Problem requirements: Make an exact transcription of the data below.

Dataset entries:
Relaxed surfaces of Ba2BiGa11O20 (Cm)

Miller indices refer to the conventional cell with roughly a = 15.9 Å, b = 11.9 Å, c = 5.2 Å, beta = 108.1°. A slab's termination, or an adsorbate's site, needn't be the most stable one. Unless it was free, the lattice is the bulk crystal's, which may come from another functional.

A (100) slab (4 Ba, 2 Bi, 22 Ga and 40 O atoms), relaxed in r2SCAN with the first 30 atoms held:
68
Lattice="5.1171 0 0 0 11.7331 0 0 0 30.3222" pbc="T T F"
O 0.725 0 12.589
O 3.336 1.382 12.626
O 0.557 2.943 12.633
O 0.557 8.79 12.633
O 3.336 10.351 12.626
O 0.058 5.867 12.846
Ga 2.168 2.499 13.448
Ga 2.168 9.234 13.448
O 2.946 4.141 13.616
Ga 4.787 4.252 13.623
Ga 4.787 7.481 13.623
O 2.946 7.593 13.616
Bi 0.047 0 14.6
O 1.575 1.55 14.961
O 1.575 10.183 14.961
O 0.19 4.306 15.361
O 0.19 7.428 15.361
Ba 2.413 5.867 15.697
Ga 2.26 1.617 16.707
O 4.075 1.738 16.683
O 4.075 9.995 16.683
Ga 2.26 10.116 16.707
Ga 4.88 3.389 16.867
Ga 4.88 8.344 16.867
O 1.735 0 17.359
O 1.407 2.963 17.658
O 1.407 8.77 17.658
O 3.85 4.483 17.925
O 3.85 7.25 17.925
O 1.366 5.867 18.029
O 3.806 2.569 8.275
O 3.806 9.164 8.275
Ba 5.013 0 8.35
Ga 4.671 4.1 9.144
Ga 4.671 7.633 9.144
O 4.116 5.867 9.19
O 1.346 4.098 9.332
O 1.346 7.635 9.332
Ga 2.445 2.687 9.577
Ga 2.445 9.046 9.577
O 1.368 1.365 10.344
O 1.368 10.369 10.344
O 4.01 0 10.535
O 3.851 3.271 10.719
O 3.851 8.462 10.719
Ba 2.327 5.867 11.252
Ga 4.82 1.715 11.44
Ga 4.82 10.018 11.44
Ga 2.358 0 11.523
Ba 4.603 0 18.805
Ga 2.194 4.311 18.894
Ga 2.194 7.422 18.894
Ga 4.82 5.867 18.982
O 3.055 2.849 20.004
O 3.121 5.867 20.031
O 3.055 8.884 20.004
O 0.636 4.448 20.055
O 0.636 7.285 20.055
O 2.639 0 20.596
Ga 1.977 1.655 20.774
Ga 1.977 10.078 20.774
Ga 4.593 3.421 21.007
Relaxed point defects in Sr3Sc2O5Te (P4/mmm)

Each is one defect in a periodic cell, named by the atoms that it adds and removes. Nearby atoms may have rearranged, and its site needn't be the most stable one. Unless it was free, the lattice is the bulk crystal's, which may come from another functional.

Solution for this exercise:
Relaxed surfaces of Ba2BiGa11O20 (Cm)

Miller indices refer to the conventional cell with roughly a = 15.9 Å, b = 11.9 Å, c = 5.2 Å, beta = 108.1°. A slab's termination, or an adsorbate's site, needn't be the most stable one. Unless it was free, the lattice is the bulk crystal's, which may come from another functional.

A (100) slab (4 Ba, 2 Bi, 22 Ga and 40 O atoms), relaxed in r2SCAN with the first 30 atoms held:
68
Lattice="5.1171 0 0 0 11.7331 0 0 0 30.3222" pbc="T T F"
O 0.725 0 12.589
O 3.336 1.382 12.626
O 0.557 2.943 12.633
O 0.557 8.79 12.633
O 3.336 10.351 12.626
O 0.058 5.867 12.846
Ga 2.168 2.499 13.448
Ga 2.168 9.234 13.448
O 2.946 4.141 13.616
Ga 4.787 4.252 13.623
Ga 4.787 7.481 13.623
O 2.946 7.593 13.616
Bi 0.047 0 14.6
O 1.575 1.55 14.961
O 1.575 10.183 14.961
O 0.19 4.306 15.361
O 0.19 7.428 15.361
Ba 2.413 5.867 15.697
Ga 2.26 1.617 16.707
O 4.075 1.738 16.683
O 4.075 9.995 16.683
Ga 2.26 10.116 16.707
Ga 4.88 3.389 16.867
Ga 4.88 8.344 16.867
O 1.735 0 17.359
O 1.407 2.963 17.658
O 1.407 8.77 17.658
O 3.85 4.483 17.925
O 3.85 7.25 17.925
O 1.366 5.867 18.029
O 3.806 2.569 8.275
O 3.806 9.164 8.275
Ba 5.013 0 8.35
Ga 4.671 4.1 9.144
Ga 4.671 7.633 9.144
O 4.116 5.867 9.19
O 1.346 4.098 9.332
O 1.346 7.635 9.332
Ga 2.445 2.687 9.577
Ga 2.445 9.046 9.577
O 1.368 1.365 10.344
O 1.368 10.369 10.344
O 4.01 0 10.535
O 3.851 3.271 10.719
O 3.851 8.462 10.719
Ba 2.327 5.867 11.252
Ga 4.82 1.715 11.44
Ga 4.82 10.018 11.44
Ga 2.358 0 11.523
Ba 4.603 0 18.805
Ga 2.194 4.311 18.894
Ga 2.194 7.422 18.894
Ga 4.82 5.867 18.982
O 3.055 2.849 20.004
O 3.121 5.867 20.031
O 3.055 8.884 20.004
O 0.636 4.448 20.055
O 0.636 7.285 20.055
O 2.639 0 20.596
Ga 1.977 1.655 20.774
Ga 1.977 10.078 20.774
Ga 4.593 3.421 21.007
Relaxed point defects in Sr3Sc2O5Te (P4/mmm)

Each is one defect in a periodic cell, named by the atoms that it adds and removes. Nearby atoms may have rearranged, and its site needn't be the most stable one. Unless it was free, the lattice is the bulk crystal's, which may come from another functional.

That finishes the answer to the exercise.